TASK ITEM
Whenever the word "direction" turns up in a line of the data below, copy that line.

(INFORMATION PROVIDED)

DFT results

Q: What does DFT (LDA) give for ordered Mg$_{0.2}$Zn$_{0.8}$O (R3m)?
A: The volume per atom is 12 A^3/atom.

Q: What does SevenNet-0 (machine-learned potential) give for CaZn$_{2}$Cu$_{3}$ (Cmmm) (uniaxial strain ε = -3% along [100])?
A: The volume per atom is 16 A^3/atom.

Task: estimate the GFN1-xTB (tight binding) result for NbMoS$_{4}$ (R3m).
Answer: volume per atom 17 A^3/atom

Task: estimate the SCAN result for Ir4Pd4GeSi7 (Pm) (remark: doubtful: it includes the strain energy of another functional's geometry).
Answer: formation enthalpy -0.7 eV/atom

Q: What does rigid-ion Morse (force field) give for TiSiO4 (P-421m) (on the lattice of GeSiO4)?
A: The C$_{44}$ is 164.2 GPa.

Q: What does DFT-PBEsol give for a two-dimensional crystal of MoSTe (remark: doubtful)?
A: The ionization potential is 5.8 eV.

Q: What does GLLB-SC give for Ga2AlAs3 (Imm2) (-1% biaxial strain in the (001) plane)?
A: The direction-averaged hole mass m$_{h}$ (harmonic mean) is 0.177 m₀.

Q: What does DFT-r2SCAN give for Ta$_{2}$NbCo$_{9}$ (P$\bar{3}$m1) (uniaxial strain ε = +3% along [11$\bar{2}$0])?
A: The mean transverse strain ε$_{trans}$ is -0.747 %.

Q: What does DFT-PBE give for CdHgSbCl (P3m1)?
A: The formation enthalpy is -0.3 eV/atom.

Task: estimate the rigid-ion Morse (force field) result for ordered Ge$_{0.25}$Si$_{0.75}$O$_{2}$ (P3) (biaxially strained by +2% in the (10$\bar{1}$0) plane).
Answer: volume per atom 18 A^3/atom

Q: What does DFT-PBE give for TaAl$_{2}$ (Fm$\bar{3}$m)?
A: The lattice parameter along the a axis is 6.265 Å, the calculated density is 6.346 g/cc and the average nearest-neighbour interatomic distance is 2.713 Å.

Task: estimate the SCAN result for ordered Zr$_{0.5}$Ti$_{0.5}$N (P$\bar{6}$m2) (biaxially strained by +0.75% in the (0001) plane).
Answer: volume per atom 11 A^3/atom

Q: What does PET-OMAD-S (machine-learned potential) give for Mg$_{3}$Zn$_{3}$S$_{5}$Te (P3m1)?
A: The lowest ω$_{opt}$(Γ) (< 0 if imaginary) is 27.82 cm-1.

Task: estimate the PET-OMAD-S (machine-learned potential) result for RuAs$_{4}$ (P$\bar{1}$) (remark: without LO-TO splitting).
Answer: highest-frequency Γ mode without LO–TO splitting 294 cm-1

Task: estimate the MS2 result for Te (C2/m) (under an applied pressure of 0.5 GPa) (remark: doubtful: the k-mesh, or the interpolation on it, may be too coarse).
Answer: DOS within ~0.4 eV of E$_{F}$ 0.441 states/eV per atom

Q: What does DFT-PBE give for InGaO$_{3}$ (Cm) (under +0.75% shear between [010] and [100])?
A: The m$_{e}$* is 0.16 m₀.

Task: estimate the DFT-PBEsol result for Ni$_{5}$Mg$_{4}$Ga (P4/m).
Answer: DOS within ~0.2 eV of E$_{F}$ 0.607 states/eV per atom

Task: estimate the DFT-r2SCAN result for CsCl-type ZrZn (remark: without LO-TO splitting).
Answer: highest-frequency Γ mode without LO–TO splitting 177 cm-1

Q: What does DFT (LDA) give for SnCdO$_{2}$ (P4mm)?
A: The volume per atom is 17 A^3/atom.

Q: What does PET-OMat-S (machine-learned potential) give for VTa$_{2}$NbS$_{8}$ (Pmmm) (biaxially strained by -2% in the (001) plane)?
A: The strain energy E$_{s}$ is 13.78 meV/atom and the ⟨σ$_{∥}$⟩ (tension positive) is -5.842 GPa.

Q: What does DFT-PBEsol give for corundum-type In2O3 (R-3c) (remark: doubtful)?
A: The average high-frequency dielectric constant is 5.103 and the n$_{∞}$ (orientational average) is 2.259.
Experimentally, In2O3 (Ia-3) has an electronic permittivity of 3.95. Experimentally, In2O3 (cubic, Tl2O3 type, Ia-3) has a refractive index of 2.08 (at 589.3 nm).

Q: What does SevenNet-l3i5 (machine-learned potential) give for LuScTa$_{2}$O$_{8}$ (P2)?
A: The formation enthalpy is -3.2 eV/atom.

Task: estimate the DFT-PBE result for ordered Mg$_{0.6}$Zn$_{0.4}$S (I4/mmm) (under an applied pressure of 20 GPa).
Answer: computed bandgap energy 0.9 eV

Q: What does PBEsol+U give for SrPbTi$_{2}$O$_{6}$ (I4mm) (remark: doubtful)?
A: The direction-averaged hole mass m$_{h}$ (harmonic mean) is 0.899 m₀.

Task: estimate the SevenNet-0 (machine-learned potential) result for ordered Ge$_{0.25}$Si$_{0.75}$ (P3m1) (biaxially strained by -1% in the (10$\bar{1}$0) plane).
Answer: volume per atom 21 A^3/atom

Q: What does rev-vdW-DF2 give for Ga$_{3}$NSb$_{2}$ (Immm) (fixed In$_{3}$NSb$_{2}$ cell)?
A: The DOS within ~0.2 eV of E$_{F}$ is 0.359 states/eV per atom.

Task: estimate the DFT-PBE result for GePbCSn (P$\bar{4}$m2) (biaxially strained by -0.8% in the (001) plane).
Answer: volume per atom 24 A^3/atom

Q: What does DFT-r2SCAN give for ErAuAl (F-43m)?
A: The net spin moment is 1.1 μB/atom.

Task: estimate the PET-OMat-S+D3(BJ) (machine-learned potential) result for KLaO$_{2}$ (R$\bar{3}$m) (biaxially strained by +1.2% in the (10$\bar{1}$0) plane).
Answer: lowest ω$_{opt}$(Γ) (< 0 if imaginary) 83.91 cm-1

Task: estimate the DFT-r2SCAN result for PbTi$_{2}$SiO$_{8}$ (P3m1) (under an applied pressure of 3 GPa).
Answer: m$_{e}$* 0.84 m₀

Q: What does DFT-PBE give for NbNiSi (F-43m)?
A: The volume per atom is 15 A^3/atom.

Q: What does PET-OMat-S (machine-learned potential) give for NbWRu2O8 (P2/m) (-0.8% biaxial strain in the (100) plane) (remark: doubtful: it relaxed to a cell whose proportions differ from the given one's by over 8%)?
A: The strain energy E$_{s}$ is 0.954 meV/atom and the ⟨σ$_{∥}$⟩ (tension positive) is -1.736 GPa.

(End INFORMATION PROVIDED)
(INFORMATION PROVIDED)

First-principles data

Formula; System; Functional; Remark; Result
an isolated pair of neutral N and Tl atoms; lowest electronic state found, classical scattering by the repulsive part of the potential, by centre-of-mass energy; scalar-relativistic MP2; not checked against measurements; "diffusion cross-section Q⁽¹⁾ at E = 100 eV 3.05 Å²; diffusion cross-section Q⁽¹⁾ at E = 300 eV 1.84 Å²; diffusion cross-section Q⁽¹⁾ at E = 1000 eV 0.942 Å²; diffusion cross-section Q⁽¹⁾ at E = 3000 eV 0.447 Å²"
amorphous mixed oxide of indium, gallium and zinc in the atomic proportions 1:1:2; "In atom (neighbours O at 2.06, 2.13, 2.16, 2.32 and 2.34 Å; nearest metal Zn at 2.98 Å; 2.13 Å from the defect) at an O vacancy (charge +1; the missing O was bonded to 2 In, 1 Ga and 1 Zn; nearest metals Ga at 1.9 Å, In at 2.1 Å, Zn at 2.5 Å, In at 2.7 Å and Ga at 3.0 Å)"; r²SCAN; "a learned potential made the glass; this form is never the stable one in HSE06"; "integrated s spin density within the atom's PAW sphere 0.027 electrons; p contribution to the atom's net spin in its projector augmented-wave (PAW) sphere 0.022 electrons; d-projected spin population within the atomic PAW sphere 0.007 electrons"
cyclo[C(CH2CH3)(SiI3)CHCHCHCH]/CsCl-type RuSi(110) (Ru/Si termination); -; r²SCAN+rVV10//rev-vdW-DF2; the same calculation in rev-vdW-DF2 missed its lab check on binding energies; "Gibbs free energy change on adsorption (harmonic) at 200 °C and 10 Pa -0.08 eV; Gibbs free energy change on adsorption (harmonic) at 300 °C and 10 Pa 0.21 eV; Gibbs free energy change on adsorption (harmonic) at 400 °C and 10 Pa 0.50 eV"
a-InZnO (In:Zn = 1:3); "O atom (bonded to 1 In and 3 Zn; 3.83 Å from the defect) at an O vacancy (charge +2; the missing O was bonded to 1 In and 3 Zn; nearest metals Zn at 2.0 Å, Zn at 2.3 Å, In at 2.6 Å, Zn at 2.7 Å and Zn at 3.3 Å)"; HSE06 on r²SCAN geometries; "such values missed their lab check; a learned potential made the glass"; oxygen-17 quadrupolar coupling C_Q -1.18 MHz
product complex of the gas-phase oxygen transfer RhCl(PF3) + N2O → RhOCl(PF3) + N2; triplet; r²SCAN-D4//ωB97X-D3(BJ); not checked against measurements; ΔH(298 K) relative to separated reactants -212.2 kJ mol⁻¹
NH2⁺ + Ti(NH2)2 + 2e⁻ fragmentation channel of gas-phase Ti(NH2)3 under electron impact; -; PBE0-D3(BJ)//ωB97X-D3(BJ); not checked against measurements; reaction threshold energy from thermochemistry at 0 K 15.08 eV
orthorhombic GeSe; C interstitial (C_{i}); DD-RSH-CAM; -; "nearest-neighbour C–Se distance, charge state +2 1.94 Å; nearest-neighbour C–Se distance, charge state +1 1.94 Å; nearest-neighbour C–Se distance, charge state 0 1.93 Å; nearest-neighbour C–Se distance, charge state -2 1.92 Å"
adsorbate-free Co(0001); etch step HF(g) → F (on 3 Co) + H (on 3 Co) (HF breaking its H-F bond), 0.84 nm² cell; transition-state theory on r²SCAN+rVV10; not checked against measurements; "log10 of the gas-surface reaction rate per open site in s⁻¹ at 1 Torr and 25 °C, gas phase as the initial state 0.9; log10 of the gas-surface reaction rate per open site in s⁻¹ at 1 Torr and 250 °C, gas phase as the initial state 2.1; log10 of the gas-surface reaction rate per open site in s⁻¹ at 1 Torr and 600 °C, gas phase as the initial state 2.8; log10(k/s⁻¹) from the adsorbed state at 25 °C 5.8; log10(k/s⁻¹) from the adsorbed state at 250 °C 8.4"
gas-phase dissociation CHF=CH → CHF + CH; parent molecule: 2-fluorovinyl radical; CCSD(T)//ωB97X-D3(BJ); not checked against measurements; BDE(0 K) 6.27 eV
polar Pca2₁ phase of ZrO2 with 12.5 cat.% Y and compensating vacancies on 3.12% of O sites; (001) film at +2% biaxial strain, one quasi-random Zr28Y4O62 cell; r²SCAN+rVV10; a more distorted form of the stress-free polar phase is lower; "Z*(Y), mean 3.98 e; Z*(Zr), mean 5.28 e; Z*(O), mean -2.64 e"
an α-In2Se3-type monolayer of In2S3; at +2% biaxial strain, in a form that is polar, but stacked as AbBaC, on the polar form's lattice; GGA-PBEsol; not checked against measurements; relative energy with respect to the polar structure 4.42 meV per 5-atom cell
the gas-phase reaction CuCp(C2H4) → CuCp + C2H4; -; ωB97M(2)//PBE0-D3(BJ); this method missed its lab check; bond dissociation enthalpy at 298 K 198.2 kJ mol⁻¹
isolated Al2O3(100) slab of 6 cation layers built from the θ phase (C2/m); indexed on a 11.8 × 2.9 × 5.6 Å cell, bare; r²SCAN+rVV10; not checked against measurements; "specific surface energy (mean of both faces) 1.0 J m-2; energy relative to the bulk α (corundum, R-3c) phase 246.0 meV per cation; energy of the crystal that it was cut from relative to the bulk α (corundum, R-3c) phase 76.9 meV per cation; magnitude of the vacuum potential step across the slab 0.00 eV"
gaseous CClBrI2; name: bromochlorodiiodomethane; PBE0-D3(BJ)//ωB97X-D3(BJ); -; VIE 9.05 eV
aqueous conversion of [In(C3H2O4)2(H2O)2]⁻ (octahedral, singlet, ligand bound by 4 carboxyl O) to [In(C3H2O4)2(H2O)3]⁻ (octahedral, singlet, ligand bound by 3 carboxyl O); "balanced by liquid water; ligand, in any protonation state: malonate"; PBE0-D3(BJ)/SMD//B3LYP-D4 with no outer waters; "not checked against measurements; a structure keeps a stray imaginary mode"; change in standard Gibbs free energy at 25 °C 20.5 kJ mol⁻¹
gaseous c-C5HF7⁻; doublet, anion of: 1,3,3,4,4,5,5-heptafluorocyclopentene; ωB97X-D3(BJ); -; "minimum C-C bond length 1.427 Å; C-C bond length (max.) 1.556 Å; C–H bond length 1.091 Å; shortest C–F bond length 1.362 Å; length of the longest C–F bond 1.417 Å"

(End INFORMATION PROVIDED)

RESULT OF THE TASK
A: The direction-averaged hole mass m$_{h}$ (harmonic mean) is 0.177 m₀.
A: The direction-averaged hole mass m$_{h}$ (harmonic mean) is 0.899 m₀.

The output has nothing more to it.